WORK ITEM: Considering every line below, count those with the word "remark" and give only the result.
-----
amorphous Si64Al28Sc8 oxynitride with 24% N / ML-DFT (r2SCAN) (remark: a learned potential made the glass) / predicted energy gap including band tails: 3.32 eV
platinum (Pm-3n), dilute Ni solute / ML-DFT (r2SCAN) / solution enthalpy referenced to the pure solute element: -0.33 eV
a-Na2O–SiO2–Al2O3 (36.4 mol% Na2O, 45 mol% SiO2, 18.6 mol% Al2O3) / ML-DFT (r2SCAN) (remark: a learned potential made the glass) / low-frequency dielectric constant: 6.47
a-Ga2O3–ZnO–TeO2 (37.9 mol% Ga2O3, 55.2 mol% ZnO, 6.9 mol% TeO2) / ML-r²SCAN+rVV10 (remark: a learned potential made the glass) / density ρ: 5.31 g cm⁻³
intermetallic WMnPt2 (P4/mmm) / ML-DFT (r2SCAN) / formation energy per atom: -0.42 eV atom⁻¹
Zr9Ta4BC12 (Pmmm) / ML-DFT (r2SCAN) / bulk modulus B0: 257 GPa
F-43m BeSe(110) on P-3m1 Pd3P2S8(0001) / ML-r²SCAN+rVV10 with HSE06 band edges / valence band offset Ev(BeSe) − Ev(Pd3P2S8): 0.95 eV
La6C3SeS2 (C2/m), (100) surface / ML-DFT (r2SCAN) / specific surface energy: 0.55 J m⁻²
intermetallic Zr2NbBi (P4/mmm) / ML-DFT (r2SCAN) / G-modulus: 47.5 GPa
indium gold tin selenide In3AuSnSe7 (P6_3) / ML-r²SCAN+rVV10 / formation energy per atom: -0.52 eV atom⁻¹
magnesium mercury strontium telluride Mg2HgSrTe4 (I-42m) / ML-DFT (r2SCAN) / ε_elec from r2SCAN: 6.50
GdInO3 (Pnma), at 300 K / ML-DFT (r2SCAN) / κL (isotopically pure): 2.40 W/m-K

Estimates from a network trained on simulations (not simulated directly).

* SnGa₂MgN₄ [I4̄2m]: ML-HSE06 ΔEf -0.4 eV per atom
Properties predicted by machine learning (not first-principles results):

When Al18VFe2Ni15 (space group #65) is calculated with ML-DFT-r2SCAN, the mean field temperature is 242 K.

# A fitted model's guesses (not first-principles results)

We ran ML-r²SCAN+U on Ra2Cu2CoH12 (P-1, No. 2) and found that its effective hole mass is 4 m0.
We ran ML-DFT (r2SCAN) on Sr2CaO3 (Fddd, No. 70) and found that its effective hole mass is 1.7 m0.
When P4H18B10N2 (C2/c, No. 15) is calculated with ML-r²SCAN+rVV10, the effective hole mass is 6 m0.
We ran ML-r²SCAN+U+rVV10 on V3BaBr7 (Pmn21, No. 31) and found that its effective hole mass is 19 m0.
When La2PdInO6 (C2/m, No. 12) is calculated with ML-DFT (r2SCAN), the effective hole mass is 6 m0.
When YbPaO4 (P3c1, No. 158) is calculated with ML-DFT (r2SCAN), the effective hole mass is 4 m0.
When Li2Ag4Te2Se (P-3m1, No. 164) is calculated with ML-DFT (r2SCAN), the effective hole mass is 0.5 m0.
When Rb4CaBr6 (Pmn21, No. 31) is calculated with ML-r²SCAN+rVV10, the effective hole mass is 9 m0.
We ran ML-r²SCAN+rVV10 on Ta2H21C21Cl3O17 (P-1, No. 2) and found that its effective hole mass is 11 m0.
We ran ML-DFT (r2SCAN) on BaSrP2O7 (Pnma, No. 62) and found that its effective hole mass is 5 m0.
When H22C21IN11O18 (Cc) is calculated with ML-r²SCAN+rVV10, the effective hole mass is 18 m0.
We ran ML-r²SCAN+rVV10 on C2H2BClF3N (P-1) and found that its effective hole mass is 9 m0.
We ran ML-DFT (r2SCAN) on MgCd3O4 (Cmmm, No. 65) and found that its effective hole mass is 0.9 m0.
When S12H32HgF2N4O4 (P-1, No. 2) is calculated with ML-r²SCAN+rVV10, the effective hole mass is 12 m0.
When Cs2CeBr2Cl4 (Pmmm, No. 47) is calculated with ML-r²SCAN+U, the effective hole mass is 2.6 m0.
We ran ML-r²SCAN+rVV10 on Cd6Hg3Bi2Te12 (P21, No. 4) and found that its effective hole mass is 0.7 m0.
-----
EXPECTED ANSWER: 3